**Assignment**
All lines from the line containing "PET-OMat-S+D3(BJ) (machine-learned potential)" up to and including the last line of the entries must be written out exactly, with no others.

(Saved entries)
☆ ☆ ☆

DFT results

HSE06 gives HfO2 in Pca21 a theoretical energy band gap of 6.1 eV. In the lab, HfO2 (phase not stated) shows a band gap of 5.8 eV (approximate value).
PBE predicts that RbScTi2O6 in I-42m has a mean atomic volume of 12 Å³/atom.
PET-OMat-S+D3(BJ) (machine-learned potential) predicts that WS2 in P6_3/mmc, No. 194 (uniaxial ε_[1-100] = +1.5%, ε⊥ = 0) has an elastic strain energy of 2.750 meV atom⁻¹ and a uniaxial stress (tension positive) of 3.308 GPa.
PBE predicts that Ga2NSb in P3m1 has a density of states within about 0.4 eV of the Fermi energy of 0.322 states/eV per atom.
LDA predicts that Cd3Mg4S4Se3 in R3m (+2.4% biaxial strain in the (11-20) plane) has an effective mass of electrons of 0.16 m_e.
GFN1-xTB (tight binding) gives Si2SnGe in P31m, No. 157 (biaxially strained by -3% in the (0001) plane) a mean atomic volume of 24 Å³/atom.
GFN1-xTB (tight binding) gives Ti2S3Se in P3m1 (remark: doubtful: it relaxed to a cell whose proportions differ from the given one's by over 8%) a density of states within about 0.2 eV of the Fermi energy of 0.458 states/eV per atom, a modulus of rigidity (Hill average) of 12.30 GPa, a VRH-averaged elastic modulus E of 33.96 GPa, an elastic stiffness constant C11 of 105.6 GPa, an elastic stiffness constant C12 of 24.94 GPa and an elastic stiffness constant C13 of 24.50 GPa.
PBE+D3(BJ) predicts that Rb2Cs2Se3S3 in Cm, No. 8 has a theoretical energy band gap of 1.0 eV.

☆ ☆ ☆

**Response area**
PET-OMat-S+D3(BJ) (machine-learned potential) predicts that WS2 in P6_3/mmc, No. 194 (uniaxial ε_[1-100] = +1.5%, ε⊥ = 0) has an elastic strain energy of 2.750 meV atom⁻¹ and a uniaxial stress (tension positive) of 3.308 GPa.
PBE predicts that Ga2NSb in P3m1 has a density of states within about 0.4 eV of the Fermi energy of 0.322 states/eV per atom.
LDA predicts that Cd3Mg4S4Se3 in R3m (+2.4% biaxial strain in the (11-20) plane) has an effective mass of electrons of 0.16 m_e.
GFN1-xTB (tight binding) gives Si2SnGe in P31m, No. 157 (biaxially strained by -3% in the (0001) plane) a mean atomic volume of 24 Å³/atom.
GFN1-xTB (tight binding) gives Ti2S3Se in P3m1 (remark: doubtful: it relaxed to a cell whose proportions differ from the given one's by over 8%) a density of states within about 0.2 eV of the Fermi energy of 0.458 states/eV per atom, a modulus of rigidity (Hill average) of 12.30 GPa, a VRH-averaged elastic modulus E of 33.96 GPa, an elastic stiffness constant C11 of 105.6 GPa, an elastic stiffness constant C12 of 24.94 GPa and an elastic stiffness constant C13 of 24.50 GPa.
PBE+D3(BJ) predicts that Rb2Cs2Se3S3 in Cm, No. 8 has a theoretical energy band gap of 1.0 eV.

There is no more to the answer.